#### What needs to be done
With the line that contains "Zr2RuO6 in I4/mmm" as the final line, return every line from the start of the data below exactly.

#### Collected data entries
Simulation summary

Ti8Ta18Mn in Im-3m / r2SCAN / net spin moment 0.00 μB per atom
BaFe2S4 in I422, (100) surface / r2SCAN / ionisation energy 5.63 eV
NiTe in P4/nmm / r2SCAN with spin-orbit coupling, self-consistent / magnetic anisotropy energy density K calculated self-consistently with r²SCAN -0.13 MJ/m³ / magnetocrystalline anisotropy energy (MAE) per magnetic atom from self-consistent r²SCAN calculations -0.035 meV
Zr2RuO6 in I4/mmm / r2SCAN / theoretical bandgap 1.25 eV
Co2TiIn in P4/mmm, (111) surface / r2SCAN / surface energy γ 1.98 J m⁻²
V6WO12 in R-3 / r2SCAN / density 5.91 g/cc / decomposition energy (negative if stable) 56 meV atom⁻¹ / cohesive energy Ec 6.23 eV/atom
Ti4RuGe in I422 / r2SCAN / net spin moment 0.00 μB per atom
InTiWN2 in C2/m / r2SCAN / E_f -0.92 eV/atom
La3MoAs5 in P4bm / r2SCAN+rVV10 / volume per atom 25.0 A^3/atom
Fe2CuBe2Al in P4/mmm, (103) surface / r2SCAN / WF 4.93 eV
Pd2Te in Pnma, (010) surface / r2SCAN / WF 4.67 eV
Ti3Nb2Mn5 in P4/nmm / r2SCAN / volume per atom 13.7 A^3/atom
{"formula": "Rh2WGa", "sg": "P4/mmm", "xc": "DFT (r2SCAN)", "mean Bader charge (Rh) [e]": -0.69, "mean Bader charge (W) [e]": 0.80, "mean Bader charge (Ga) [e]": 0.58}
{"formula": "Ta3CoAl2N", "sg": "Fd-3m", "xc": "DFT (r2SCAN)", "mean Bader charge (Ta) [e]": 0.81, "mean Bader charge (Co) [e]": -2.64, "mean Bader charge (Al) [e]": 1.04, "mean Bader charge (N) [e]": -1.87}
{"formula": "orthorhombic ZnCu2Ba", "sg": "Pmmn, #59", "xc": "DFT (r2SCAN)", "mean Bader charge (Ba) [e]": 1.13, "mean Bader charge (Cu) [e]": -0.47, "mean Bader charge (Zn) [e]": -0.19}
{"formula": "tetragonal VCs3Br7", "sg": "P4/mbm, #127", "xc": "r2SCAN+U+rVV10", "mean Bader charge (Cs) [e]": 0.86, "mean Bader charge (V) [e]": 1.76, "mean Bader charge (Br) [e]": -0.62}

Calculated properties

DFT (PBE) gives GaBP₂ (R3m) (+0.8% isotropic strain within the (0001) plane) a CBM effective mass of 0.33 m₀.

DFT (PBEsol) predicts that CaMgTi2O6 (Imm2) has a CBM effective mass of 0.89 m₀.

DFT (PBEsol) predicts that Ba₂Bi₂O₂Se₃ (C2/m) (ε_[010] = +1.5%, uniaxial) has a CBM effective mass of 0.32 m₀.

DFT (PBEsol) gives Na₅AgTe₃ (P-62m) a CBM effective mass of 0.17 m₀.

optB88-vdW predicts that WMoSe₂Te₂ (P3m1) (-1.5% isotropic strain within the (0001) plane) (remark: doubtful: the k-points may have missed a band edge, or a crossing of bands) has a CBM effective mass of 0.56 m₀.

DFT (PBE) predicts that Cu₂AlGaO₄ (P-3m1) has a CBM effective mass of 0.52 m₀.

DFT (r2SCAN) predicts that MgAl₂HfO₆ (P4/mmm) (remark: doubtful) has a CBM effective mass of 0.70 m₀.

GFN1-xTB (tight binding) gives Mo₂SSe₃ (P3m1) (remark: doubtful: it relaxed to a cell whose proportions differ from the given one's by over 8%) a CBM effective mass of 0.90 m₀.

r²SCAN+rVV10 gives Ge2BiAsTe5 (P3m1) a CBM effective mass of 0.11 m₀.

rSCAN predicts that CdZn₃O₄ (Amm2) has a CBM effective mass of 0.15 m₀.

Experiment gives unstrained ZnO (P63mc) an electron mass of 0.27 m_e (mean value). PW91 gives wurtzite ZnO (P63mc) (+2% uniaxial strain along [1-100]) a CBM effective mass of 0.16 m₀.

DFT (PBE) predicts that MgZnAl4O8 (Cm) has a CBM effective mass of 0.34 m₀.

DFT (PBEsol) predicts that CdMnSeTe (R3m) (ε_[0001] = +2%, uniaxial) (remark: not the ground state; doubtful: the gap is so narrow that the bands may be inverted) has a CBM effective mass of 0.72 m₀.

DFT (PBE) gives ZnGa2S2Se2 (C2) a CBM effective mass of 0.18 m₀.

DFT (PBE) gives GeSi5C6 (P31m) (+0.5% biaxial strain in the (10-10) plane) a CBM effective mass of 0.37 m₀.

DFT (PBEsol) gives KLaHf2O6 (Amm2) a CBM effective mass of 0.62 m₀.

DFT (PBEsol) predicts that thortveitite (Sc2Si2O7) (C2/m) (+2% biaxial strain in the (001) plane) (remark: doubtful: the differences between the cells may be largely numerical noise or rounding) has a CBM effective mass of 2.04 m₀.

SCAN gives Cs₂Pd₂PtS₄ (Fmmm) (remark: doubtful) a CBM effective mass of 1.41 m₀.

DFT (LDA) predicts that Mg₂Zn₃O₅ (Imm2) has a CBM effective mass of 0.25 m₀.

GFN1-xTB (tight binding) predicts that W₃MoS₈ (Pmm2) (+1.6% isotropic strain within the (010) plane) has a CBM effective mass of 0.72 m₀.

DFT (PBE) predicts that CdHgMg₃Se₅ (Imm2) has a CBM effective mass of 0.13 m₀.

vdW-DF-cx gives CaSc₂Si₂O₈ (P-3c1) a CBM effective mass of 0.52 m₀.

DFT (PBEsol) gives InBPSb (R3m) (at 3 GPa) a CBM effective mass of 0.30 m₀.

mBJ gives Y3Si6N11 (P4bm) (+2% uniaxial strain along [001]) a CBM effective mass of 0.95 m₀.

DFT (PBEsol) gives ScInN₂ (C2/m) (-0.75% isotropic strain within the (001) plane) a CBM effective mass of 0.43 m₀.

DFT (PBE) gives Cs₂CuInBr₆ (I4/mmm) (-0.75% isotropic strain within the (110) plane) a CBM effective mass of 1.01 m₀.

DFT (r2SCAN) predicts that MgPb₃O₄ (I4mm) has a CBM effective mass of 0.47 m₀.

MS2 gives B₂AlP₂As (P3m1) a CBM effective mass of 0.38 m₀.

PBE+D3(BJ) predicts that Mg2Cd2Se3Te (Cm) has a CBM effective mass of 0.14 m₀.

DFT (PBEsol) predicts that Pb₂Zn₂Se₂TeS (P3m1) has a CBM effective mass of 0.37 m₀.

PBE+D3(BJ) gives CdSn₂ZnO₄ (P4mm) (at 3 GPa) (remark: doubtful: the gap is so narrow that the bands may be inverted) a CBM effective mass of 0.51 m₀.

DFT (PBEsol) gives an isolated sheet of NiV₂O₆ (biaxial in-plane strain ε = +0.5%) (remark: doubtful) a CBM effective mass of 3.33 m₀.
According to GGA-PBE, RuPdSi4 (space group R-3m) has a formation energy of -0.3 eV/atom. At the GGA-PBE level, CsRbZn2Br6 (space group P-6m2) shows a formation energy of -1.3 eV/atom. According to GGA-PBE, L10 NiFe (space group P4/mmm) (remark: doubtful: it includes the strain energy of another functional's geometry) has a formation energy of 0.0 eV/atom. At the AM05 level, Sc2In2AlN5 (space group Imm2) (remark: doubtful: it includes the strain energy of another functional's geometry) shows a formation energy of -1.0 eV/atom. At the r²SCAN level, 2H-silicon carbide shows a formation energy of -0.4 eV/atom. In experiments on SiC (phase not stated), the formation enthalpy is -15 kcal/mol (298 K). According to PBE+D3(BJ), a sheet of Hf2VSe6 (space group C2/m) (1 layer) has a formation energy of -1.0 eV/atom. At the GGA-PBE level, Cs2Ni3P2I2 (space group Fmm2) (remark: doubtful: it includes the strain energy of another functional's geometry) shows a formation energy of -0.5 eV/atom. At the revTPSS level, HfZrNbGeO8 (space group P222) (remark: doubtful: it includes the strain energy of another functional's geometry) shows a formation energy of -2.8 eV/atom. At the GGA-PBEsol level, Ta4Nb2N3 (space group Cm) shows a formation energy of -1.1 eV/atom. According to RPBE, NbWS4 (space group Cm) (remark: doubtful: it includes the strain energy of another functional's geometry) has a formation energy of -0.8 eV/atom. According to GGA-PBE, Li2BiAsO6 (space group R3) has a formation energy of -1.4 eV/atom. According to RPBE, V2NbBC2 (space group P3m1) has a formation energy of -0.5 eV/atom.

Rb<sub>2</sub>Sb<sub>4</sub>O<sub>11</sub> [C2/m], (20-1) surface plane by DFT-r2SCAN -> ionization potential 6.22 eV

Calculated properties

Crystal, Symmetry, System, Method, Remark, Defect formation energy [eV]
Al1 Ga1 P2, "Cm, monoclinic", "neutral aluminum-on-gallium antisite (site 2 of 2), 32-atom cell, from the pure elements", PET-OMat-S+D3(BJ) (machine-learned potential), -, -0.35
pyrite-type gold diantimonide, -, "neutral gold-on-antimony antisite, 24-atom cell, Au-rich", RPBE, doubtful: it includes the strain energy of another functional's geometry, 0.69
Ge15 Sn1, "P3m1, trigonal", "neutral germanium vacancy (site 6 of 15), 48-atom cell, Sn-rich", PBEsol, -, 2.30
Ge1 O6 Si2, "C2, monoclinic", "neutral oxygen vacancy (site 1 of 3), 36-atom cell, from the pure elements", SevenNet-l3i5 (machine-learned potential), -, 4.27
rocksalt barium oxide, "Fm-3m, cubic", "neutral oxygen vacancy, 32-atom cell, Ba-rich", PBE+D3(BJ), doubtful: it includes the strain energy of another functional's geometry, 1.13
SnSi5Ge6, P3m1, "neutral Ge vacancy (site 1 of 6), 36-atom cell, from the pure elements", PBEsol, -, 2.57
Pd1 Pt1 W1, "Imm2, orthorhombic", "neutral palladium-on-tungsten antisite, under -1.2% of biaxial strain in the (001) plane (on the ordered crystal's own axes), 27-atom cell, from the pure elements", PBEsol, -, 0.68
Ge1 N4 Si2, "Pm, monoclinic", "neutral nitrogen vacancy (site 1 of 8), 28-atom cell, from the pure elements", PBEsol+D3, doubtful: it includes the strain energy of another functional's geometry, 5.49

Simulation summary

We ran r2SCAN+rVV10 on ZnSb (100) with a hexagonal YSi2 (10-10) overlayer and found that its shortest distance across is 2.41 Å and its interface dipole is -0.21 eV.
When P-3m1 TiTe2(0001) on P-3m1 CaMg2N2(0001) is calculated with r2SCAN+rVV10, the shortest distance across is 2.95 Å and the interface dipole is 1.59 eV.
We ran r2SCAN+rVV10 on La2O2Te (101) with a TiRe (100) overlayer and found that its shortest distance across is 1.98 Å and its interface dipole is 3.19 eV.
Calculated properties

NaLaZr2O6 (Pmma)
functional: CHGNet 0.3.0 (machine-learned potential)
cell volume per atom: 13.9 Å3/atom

#### Output of the exercise
Simulation summary

Ti8Ta18Mn in Im-3m / r2SCAN / net spin moment 0.00 μB per atom
BaFe2S4 in I422, (100) surface / r2SCAN / ionisation energy 5.63 eV
NiTe in P4/nmm / r2SCAN with spin-orbit coupling, self-consistent / magnetic anisotropy energy density K calculated self-consistently with r²SCAN -0.13 MJ/m³ / magnetocrystalline anisotropy energy (MAE) per magnetic atom from self-consistent r²SCAN calculations -0.035 meV
Zr2RuO6 in I4/mmm / r2SCAN / theoretical bandgap 1.25 eV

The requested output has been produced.